▸ EXERCISE OBJECTIVE
Below are entries; output exactly the lines from the one with "H 7.482 2.966 16.711" to the one with "N 3.389 8.818 12.215", both included, and nothing else.

DATA RECORDS below:

Ta 5.073 8.788 10.763
N 0.846 1.461 12.176
N 5.93 1.455 12.212
N 3.391 2.926 12.213
N -1.676 2.952 12.164
N 0.849 4.404 12.176
N 5.925 4.392 12.187
N -1.695 5.85 12.177
N 3.375 5.876 12.194
N 0.849 7.314 12.166
N 5.911 7.322 12.175
N -1.725 8.783 12.171
N 3.389 8.783 12.167
Ta 0.016 0.013 13.638
Ta 2.519 1.436 13.632
Ta -0.019 2.934 13.627
Ta 2.502 4.438 13.639
Ta -0.017 5.848 13.641
Ta -2.531 7.343 13.628
Ta 2.535 7.327 13.642
Ta 7.652 1.45 13.66
Ta 5.121 2.91 13.651
Ta 7.606 4.393 13.653
Ta 5.081 5.866 13.662
Ta -0.012 8.753 13.675
O 5.909 4.439 14.836
O 3.347 2.971 14.94
C 6.064 1.179 15.053
H 3.441 2.905 15.901
C 6.193 1.209 16.587
H 8.359 1.43 16.647
H 7.482 2.966 16.711
H 2.003 8.017 16.7
H 0.243 8.017 16.861
H 4.062 1.422 16.976
C 7.471 1.926 17.048
H 4.986 2.983 16.963
C 1.154 8.561 17.124
C 5 1.923 17.242
H 7.542 1.916 18.14
H 1.261 8.566 18.213
H 5.093 1.887 18.331

A slab (C5H10N36O2Ta48), relaxed in rev-vdW-DF2 with the first 36 atoms held:
101
Lattice="10.1844 0 0 -5.0922 8.8199 0 0 0 30.102" pbc="T T F"
Ta 0 0 5.017
Ta 5.092 0 5.017
Ta 2.546 1.47 5.017
Ta 7.638 1.47 5.017
Ta 0 2.94 5.017
Ta 5.092 2.94 5.017
Ta -2.546 4.41 5.017
Ta 2.546 4.41 5.017
Ta 0 5.88 5.017
Ta 5.092 5.88 5.017
Ta -2.546 7.35 5.017
Ta 2.546 7.35 5.017
N 3.394 0 6.462
N 8.487 0 6.462
N 0.849 1.47 6.462
N 5.941 1.47 6.462
N -1.698 2.94 6.462
N 3.395 2.94 6.462
N 0.849 4.41 6.462
N 5.941 4.41 6.462
N -1.698 5.88 6.462
N 3.394 5.88 6.462
N -4.243 7.35 6.462
N 0.849 7.35 6.462
Ta 0 0 7.907
Ta 5.092 0 7.907
Ta 2.546 1.47 7.907
Ta 7.638 1.47 7.907
Ta 0 2.94 7.907
Ta 5.092 2.94 7.907
Ta -2.546 4.41 7.907
Ta 2.546 4.41 7.907
Ta 0 5.88 7.907
Ta 5.092 5.88 7.907
Ta -2.546 7.35 7.907
Ta 2.546 7.35 7.907
N 3.394 0 9.354
N 8.486 0.001 9.354
N 0.847 1.472 9.356
N 5.94 1.472 9.355
N -1.693 2.94 9.358
N 3.395 2.94 9.356
N 0.847 4.408 9.358
N 5.942 4.406 9.355
N -1.697 5.877 9.356
N 3.393 5.879 9.351
N 5.94 7.347 9.352
N 0.847 7.351 9.354
Ta 5.09 0.008 10.804
Ta 2.543 1.469 10.802
Ta 7.64 1.473 10.806
Ta 0.005 2.94 10.82
Ta 5.092 2.941 10.809
Ta -2.542 4.406 10.808
Ta 2.546 4.412 10.801
Ta 0.003 5.88 10.808
Ta 5.091 5.873 10.798
Ta -2.548 7.346 10.8
Ta 2.542 7.353 10.8
Ta 5.091 8.817 10.8
N 0.848 1.455 12.221
N 5.944 1.478 12.235
N -1.686 2.935 12.238
N 3.391 2.94 12.238
N 0.853 4.415 12.238
N 5.946 4.397 12.227
N -1.693 5.878 12.22
N 3.392 5.894 12.213
N 5.94 7.337 12.215
N 0.843 7.36 12.221
N -1.702 8.814 12.218
N 3.389 8.818 12.215
Ta 2.527 1.411 13.67
Ta 7.635 1.469 13.687
Ta 5.092 2.938 13.71
Ta 7.625 4.396 13.691
Ta 2.553 4.451 13.707
Ta -0.027 5.907 13.691
Ta 5.104 5.895 13.667
Ta -2.548 7.338 13.684
Ta 2.551 7.369 13.68
Ta 0.008 8.802 13.679
Ta 5.098 8.796 13.677
Ta -0.01 2.911 13.765
O 3.257 2.845 15.058
O 0.992 3.023 15.807
C 2.232 3.752 15.777
H 1.03 2.211 16.365
H 4.112 5.634 16.531
H 4.857 4.036 16.806
H 1.666 6.033 17.102
C 2.694 4.107 17.185
C 4.091 4.736 17.171
H 3.379 2.072 17.647
C 1.683 5.131 17.734
H 0.664 4.72 17.771
C 2.724 2.847 18.074
H 1.721 2.418 18.239
H 4.364 5.04 18.193
H 1.975 5.427 18.753
H 3.112 3.109 19.069

A slab (C5H10N36O2Ta48), relaxed in vdW-DF2 with the first 36 atoms held:
101
Lattice="10.427 0 0 -5.2135 9.03 0 0 0 30.819" pbc="T T F"
Ta 0 0 5.137
Ta 5.214 0 5.137
Ta 2.606 1.505 5.137
Ta 7.82 1.505 5.137
Ta 0 3.01 5.137
Ta 5.214 3.01 5.137
Ta -2.606 4.515 5.137
Ta 2.606 4.515 5.137
Ta 0 6.02 5.137
Ta 5.213 6.02 5.137
Ta -2.606 7.525 5.137
Ta 2.606 7.525 5.137
N 3.475 0 6.616
N 8.689 0 6.616
N 0.869 1.505 6.616
N 6.083 1.505 6.616
N -1.738 3.01 6.616
N 3.475 3.01 6.616
N 0.869 4.515 6.616
N 6.083 4.515 6.616
N -1.738 6.02 6.616
N 3.475 6.02 6.616
N -4.345 7.525 6.616
N 0.869 7.525 6.616
Ta 0 0 8.095
Ta 5.214 0 8.095
Ta 2.606 1.505 8.095
Ta 7.82 1.505 8.095
Ta 0 3.01 8.095
Ta 5.214 3.01 8.095
Ta -2.606 4.515 8.095
Ta 2.606 4.515 8.095
Ta 0 6.02 8.095
Ta 5.213 6.02 8.095
Ta -2.606 7.525 8.095
Ta 2.606 7.525 8.095
N 3.474 0.001 9.576
N 0.867 1.504 9.574
N 6.083 1.507 9.573
N -1.736 3.01 9.581
N 3.476 3.011 9.579
N 0.87 4.513 9.576
N 6.083 4.516 9.576
N -1.738 6.018 9.575
N 3.474 6.019 9.585
N 0.869 7.525 9.577
N 6.079 7.522 9.577
N 3.473 9.028 9.578
Ta 5.209 0.003 11.057
Ta 10.422 0 11.062
Ta 2.607 1.503 11.057
Ta 7.824 1.504 11.062
Ta 0.006 3.009 11.063
Ta 5.223 3.011 11.06
Ta -2.604 4.515 11.063
Ta 2.608 4.517 11.07
Ta -0.002 6.017 11.059
Ta 5.214 6.017 11.074
Ta -2.612 7.527 11.057
Ta 2.6 7.525 11.07
N 3.463 0.003 12.504
N 8.682 0.005 12.496
N 0.876 1.496 12.513
N 6.083 1.505 12.502
N -1.732 3.01 12.537
N 3.479 3.003 12.506
N 0.877 4.51 12.506
N 6.097 4.505 12.5
N -1.741 6.025 12.504
N 3.461 6.019 12.547
N -4.344 7.535 12.49
N 0.843 7.525 12.49
Ta 2.588 1.509 14.028
Ta 7.79 1.465 14.016
Ta 0.018 3.006 14
Ta 5.192 2.994 14.015
Ta 7.795 4.553 14.016
Ta 0.006 6.061 13.995
Ta -2.588 7.517 14.011
Ta -5.186 9.007 14.001
Ta 0.023 9.015 13.999
Ta 2.591 4.515 14.057
Ta 5.247 6.033 14.052
Ta 2.6 7.529 14.064
O 3.511 2.969 15.223
O 8.682 3 15.382
C 3.568 6.185 15.448
H 8.689 3.001 16.352
C 3.565 6.121 17.006
H 4.785 4.301 17.214
H 2.199 4.395 17.173
H 5.731 5.801 17.241
H 1.381 5.969 17.228
H 2.742 8.146 17.287
H 4.511 8.087 17.289
C 2.276 5.423 17.537
C 4.793 5.338 17.559
C 3.607 7.558 17.606
H 2.298 5.387 18.631
H 4.773 5.333 18.654
H 3.604 7.508 18.7

A slab (C5H10N36O2Ta48), relaxed in rev-vdW-DF2 with the first 36 atoms held:
101
Lattice="10.1844 0 0 -5.0922 8.8199 0 0 0 30.102" pbc="T T F"
Ta 0 0 5.017
Ta 5.092 0 5.017
Ta 2.546 1.47 5.017
Ta 7.638 1.47 5.017
Ta 0 2.94 5.017
Ta 5.092 2.94 5.017
Ta -2.546 4.41 5.017
Ta 2.546 4.41 5.017
Ta 0 5.88 5.017
Ta 5.092 5.88 5.017
Ta -2.546 7.35 5.017
Ta 2.546 7.35 5.017
N 3.394 0 6.462
N 8.487 0 6.462
N 0.849 1.47 6.462
N 5.941 1.47 6.462
N -1.698 2.94 6.462
N 3.395 2.94 6.462
N 0.849 4.41 6.462
N 5.941 4.41 6.462
N -1.698 5.88 6.462
N 3.394 5.88 6.462
N -4.243 7.35 6.462
N 0.849 7.35 6.462
Ta 0 0 7.907
Ta 5.092 0 7.907
Ta 2.546 1.47 7.907
Ta 7.638 1.47 7.907
Ta 0 2.94 7.907
Ta 5.092 2.94 7.907
Ta -2.546 4.41 7.907
Ta 2.546 4.41 7.907
Ta 0 5.88 7.907
Ta 5.092 5.88 7.907
Ta -2.546 7.35 7.907
Ta 2.546 7.35 7.907
N 8.486 0.002 9.353
N 0.851 1.47 9.352
N 5.94 1.469 9.36
N -1.696 2.939 9.353
N 3.396 2.94 9.357
N 0.852 4.411 9.354
N 5.939 4.408 9.355
N -1.698 5.878 9.351
N 3.393 5.88 9.352
N 5.938 7.347 9.354
N 0.846 7.352 9.355
N -1.698 8.818 9.354
Ta 2.546 1.469 10.805
Ta 7.643 1.475 10.811
Ta 0.007 2.943 10.8
Ta 5.093 2.934 10.812
Ta -2.542 4.409 10.8
Ta 2.551 4.412 10.807
Ta 0.001 5.883 10.8
Ta 5.087 5.879 10.804
Ta -2.552 7.344 10.801
Ta 2.544 7.353 10.803
Ta -0.007 8.818 10.813
Ta 5.091 8.818 10.799
N 0.849 1.467 12.219
N -1.683 2.962 12.207
N 0.852 4.418 12.217
N 5.946 4.409 12.227
N -1.701 5.871 12.219
N 3.388 5.894 12.233
N 0.853 7.339 12.207
N 5.932 7.346 12.217
N -1.727 8.814 12.215
N 3.4 8.812 12.208
N 5.95 1.461 12.255
N 3.4 2.937 12.252
Ta 0.014 0.011 13.682
Ta 2.526 1.442 13.675
Ta 7.672 1.453 13.704
Ta -0.024 2.945 13.672
Ta 5.136 2.922 13.697
Ta 7.632 4.412 13.693
Ta 2.509 4.454 13.679
Ta -0.014 5.869 13.685
Ta 5.099 5.889 13.698
Ta 2.549 7.348 13.679
Ta -2.535 7.371 13.675
Ta -0.007 8.788 13.72
O 5.938 4.463 14.889
O 3.346 2.979 14.991
C 6.058 1.238 15.097
H 3.455 2.913 15.962
C 6.187 1.254 16.636
H 8.369 1.431 16.687
H 1.948 8.065 16.737
H 7.517 2.994 16.77
H 0.176 8.097 16.895
H 5.001 3.056 17.023
H 4.053 1.491 17.06
C 7.485 1.944 17.099
C 1.102 8.627 17.166
C 5.008 1.988 17.307
H 7.562 1.922 18.2
H 1.206 8.621 18.264
H 5.114 1.956 18.403

A slab (C5H10N36O2Ta48), relaxed in vdW-DF2 with the first 36 atoms held:
101
Lattice="10.427 0 0 -5.2135 9.03 0 0 0 30.819" pbc="T T F"
Ta 0 0 5.137
Ta 5.214 0 5.137
Ta 2.606 1.505 5.137
Ta 7.82 1.505 5.137
Ta 0 3.01 5.137
Ta 5.214 3.01 5.137
Ta -2.606 4.515 5.137
Ta 2.606 4.515 5.137
Ta 0 6.02 5.137
Ta 5.213 6.02 5.137
Ta -2.606 7.525 5.137
Ta 2.606 7.525 5.137
N 3.475 0 6.616
N 8.689 0 6.616
N 0.869 1.505 6.616
N 6.083 1.505 6.616
N -1.738 3.01 6.616
N 3.475 3.01 6.616
N 0.869 4.515 6.616
N 6.083 4.515 6.616
N -1.738 6.02 6.616
N 3.475 6.02 6.616
N -4.345 7.525 6.616
N 0.869 7.525 6.616
Ta 0 0 8.095
Ta 5.214 0 8.095
Ta 2.606 1.505 8.095
Ta 7.82 1.505 8.095
Ta 0 3.01 8.095
Ta 5.214 3.01 8.095
Ta -2.606 4.515 8.095
Ta 2.606 4.515 8.095
Ta 0 6.02 8.095
Ta 5.213 6.02 8.095
Ta -2.606 7.525 8.095
Ta 2.606 7.525 8.095
N 8.687 0.002 9.576
N 0.871 1.505 9.574
N 6.081 1.504 9.583
N -1.736 3.009 9.575
N 3.477 3.009 9.58
N 0.873 4.515 9.576
N 6.08 4.512 9.578
N -1.739 6.018 9.573
N 3.474 6.02 9.575
N 0.867 7.528 9.578
N 6.079 7.521 9.576
N -1.739 9.028 9.577
Ta 2.607 1.503 11.063
Ta 7.825 1.512 11.07
Ta 0.009 3.013 11.058
Ta 5.214 3.003 11.071
Ta -2.602 4.514 11.058
Ta 2.613 4.517 11.066
Ta 0.002 6.024 11.057
Ta 5.208 6.018 11.062
Ta -2.614 7.518 11.059
Ta 2.603 7.53 11.062
Ta -0.008 9.029 11.073
Ta 5.21 9.027 11.057
N 0.87 1.498 12.501
N 6.091 1.498 12.549
N -1.719 3.036 12.488
N 3.486 3.004 12.545
N 0.876 4.527 12.5
N 6.087 4.508 12.514
N -1.739 6.009 12.501
N 3.467 6.036 12.519
N 0.87 7.519 12.491
N 6.069 7.518 12.499
N -1.774 9.023 12.497
N 3.479 9.025 12.491
Ta 0.016 0.011 14.012
Ta 2.575 1.466 14.005
Ta 7.86 1.483 14.043
Ta -0.035 3.014 14.001
Ta 5.264 2.991 14.028
Ta -2.605 4.518 14.024
Ta 2.558 4.567 14.011
Ta -0.016 6.011 14.016
Ta 5.224 6.032 14.034
Ta 2.618 7.507 14.012
Ta -2.591 7.556 14.004
Ta -0.005 8.995 14.065
O 6.08 4.565 15.231
O 3.419 3.053 15.35
C 6.265 1.173 15.477
H 3.468 3.021 16.32
C 6.373 1.205 17.035
H 8.55 1.506 17.155
H 7.62 3.013 17.197
H 2.101 8.254 17.172
H 0.34 8.211 17.33
H 4.211 1.378 17.402
H 5.095 2.949 17.428
C 7.635 1.972 17.531
C 1.237 8.781 17.586
C 5.136 1.886 17.693
H 7.679 1.965 18.625
H 1.34 8.797 18.676
H 5.216 1.835 18.782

End of DATA RECORDS.

▸ YOUR SOLUTION
H 7.482 2.966 16.711
H 2.003 8.017 16.7
H 0.243 8.017 16.861
H 4.062 1.422 16.976
C 7.471 1.926 17.048
H 4.986 2.983 16.963
C 1.154 8.561 17.124
C 5 1.923 17.242
H 7.542 1.916 18.14
H 1.261 8.566 18.213
H 5.093 1.887 18.331

A slab (C5H10N36O2Ta48), relaxed in rev-vdW-DF2 with the first 36 atoms held:
101
Lattice="10.1844 0 0 -5.0922 8.8199 0 0 0 30.102" pbc="T T F"
Ta 0 0 5.017
Ta 5.092 0 5.017
Ta 2.546 1.47 5.017
Ta 7.638 1.47 5.017
Ta 0 2.94 5.017
Ta 5.092 2.94 5.017
Ta -2.546 4.41 5.017
Ta 2.546 4.41 5.017
Ta 0 5.88 5.017
Ta 5.092 5.88 5.017
Ta -2.546 7.35 5.017
Ta 2.546 7.35 5.017
N 3.394 0 6.462
N 8.487 0 6.462
N 0.849 1.47 6.462
N 5.941 1.47 6.462
N -1.698 2.94 6.462
N 3.395 2.94 6.462
N 0.849 4.41 6.462
N 5.941 4.41 6.462
N -1.698 5.88 6.462
N 3.394 5.88 6.462
N -4.243 7.35 6.462
N 0.849 7.35 6.462
Ta 0 0 7.907
Ta 5.092 0 7.907
Ta 2.546 1.47 7.907
Ta 7.638 1.47 7.907
Ta 0 2.94 7.907
Ta 5.092 2.94 7.907
Ta -2.546 4.41 7.907
Ta 2.546 4.41 7.907
Ta 0 5.88 7.907
Ta 5.092 5.88 7.907
Ta -2.546 7.35 7.907
Ta 2.546 7.35 7.907
N 3.394 0 9.354
N 8.486 0.001 9.354
N 0.847 1.472 9.356
N 5.94 1.472 9.355
N -1.693 2.94 9.358
N 3.395 2.94 9.356
N 0.847 4.408 9.358
N 5.942 4.406 9.355
N -1.697 5.877 9.356
N 3.393 5.879 9.351
N 5.94 7.347 9.352
N 0.847 7.351 9.354
Ta 5.09 0.008 10.804
Ta 2.543 1.469 10.802
Ta 7.64 1.473 10.806
Ta 0.005 2.94 10.82
Ta 5.092 2.941 10.809
Ta -2.542 4.406 10.808
Ta 2.546 4.412 10.801
Ta 0.003 5.88 10.808
Ta 5.091 5.873 10.798
Ta -2.548 7.346 10.8
Ta 2.542 7.353 10.8
Ta 5.091 8.817 10.8
N 0.848 1.455 12.221
N 5.944 1.478 12.235
N -1.686 2.935 12.238
N 3.391 2.94 12.238
N 0.853 4.415 12.238
N 5.946 4.397 12.227
N -1.693 5.878 12.22
N 3.392 5.894 12.213
N 5.94 7.337 12.215
N 0.843 7.36 12.221
N -1.702 8.814 12.218
N 3.389 8.818 12.215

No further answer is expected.